→ Task goal:
The stretch from the line with "With DFT (r2SCAN), we" through the line with "We ran r2SCAN" in the records below: write it out exactly, and nothing else.

→ Dataset:
*** Begin section ***
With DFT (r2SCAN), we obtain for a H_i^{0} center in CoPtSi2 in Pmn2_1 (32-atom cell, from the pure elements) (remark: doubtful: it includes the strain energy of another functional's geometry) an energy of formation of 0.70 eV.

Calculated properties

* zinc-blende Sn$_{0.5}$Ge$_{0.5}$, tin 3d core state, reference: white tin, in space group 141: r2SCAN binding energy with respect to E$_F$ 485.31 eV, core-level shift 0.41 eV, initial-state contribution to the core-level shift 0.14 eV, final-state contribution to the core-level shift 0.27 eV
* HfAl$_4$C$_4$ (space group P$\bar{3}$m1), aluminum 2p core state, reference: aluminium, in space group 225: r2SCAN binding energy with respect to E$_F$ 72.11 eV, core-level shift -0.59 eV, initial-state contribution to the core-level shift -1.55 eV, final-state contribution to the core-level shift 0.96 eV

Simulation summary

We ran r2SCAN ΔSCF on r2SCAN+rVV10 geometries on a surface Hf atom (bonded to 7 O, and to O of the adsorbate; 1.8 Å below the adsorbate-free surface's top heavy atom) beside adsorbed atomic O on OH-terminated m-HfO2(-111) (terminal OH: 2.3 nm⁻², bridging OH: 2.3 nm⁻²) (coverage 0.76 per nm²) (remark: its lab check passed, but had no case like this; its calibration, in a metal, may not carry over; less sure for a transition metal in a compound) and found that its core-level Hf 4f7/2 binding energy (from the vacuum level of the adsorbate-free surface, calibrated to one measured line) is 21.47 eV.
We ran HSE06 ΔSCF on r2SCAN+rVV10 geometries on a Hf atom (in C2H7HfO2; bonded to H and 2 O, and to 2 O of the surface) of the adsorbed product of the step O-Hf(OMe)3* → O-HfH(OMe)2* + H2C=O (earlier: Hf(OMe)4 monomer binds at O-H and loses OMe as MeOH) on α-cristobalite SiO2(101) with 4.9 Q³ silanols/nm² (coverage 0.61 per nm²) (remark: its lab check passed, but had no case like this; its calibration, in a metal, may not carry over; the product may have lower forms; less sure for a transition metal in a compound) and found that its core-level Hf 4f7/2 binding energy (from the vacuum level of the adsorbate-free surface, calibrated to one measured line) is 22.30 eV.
*** End section ***
*** Begin section ***
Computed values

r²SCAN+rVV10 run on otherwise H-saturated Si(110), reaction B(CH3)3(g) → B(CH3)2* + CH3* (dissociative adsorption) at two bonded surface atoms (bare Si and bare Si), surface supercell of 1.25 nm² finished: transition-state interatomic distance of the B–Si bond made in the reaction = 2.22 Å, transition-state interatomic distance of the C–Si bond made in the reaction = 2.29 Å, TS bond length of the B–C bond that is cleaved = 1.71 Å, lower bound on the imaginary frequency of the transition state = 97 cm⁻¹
*** End section ***
→ Solution to this problem:
With DFT (r2SCAN), we obtain for a H_i^{0} center in CoPtSi2 in Pmn2_1 (32-atom cell, from the pure elements) (remark: doubtful: it includes the strain energy of another functional's geometry) an energy of formation of 0.70 eV.

Calculated properties

* zinc-blende Sn$_{0.5}$Ge$_{0.5}$, tin 3d core state, reference: white tin, in space group 141: r2SCAN binding energy with respect to E$_F$ 485.31 eV, core-level shift 0.41 eV, initial-state contribution to the core-level shift 0.14 eV, final-state contribution to the core-level shift 0.27 eV
* HfAl$_4$C$_4$ (space group P$\bar{3}$m1), aluminum 2p core state, reference: aluminium, in space group 225: r2SCAN binding energy with respect to E$_F$ 72.11 eV, core-level shift -0.59 eV, initial-state contribution to the core-level shift -1.55 eV, final-state contribution to the core-level shift 0.96 eV

Simulation summary

We ran r2SCAN ΔSCF on r2SCAN+rVV10 geometries on a surface Hf atom (bonded to 7 O, and to O of the adsorbate; 1.8 Å below the adsorbate-free surface's top heavy atom) beside adsorbed atomic O on OH-terminated m-HfO2(-111) (terminal OH: 2.3 nm⁻², bridging OH: 2.3 nm⁻²) (coverage 0.76 per nm²) (remark: its lab check passed, but had no case like this; its calibration, in a metal, may not carry over; less sure for a transition metal in a compound) and found that its core-level Hf 4f7/2 binding energy (from the vacuum level of the adsorbate-free surface, calibrated to one measured line) is 21.47 eV.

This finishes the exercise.